• **Action item**
All lines from the one containing "ZnCa2BaS4; No. 63;" down to the final line of the entries below: return them exactly.

• **Record set**
== Segment start ==
Computed values

Compound; Symmetry; System; Theory; Remark; Result
BaSb2O6; No. 162; hydrogen at an interstitial site; r2SCAN with HSE06 band edges; further charges may be stable; "N_unpaired (q = +1) 0.00; N_unpaired (q = 0) 1"
ZnCa2BaS4; No. 63; sulfur vacancy, under growth conditions most conducive to the defect, on the 4a site at (0, 0, 0); r2SCAN with HSE06 band edges; "further charges may be stable; The perfect crystal gains by a distortion that a defect or a carrier set off in another calculation, so it is probably unstable at 0 K, and these numbers are for the undistorted form"; formation energy with the Fermi level at midgap 0.98 eV
Mg3Yb4H14; No. 189; (20-21) face, top layer 3 H (out of 5 H), then H, from the bulk band edges; r2SCAN; -; ionization potential 2.73 eV
dolomite-type BaTiB2O6; -; oxygen vacancy; r2SCAN with HSE06 band edges; "further charges may be stable; The perfect crystal gains by a distortion that a defect or a carrier set off in another calculation, so it is probably unstable at 0 K, and these numbers are for the undistorted form"; "N_unpaired (q = +2) 0.00; N_unpaired (q = +1) 1"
== Segment end ==
• **Solution below**
ZnCa2BaS4; No. 63; sulfur vacancy, under growth conditions most conducive to the defect, on the 4a site at (0, 0, 0); r2SCAN with HSE06 band edges; "further charges may be stable; The perfect crystal gains by a distortion that a defect or a carrier set off in another calculation, so it is probably unstable at 0 K, and these numbers are for the undistorted form"; formation energy with the Fermi level at midgap 0.98 eV
Mg3Yb4H14; No. 189; (20-21) face, top layer 3 H (out of 5 H), then H, from the bulk band edges; r2SCAN; -; ionization potential 2.73 eV
dolomite-type BaTiB2O6; -; oxygen vacancy; r2SCAN with HSE06 band edges; "further charges may be stable; The perfect crystal gains by a distortion that a defect or a carrier set off in another calculation, so it is probably unstable at 0 K, and these numbers are for the undistorted form"; "N_unpaired (q = +2) 0.00; N_unpaired (q = +1) 1"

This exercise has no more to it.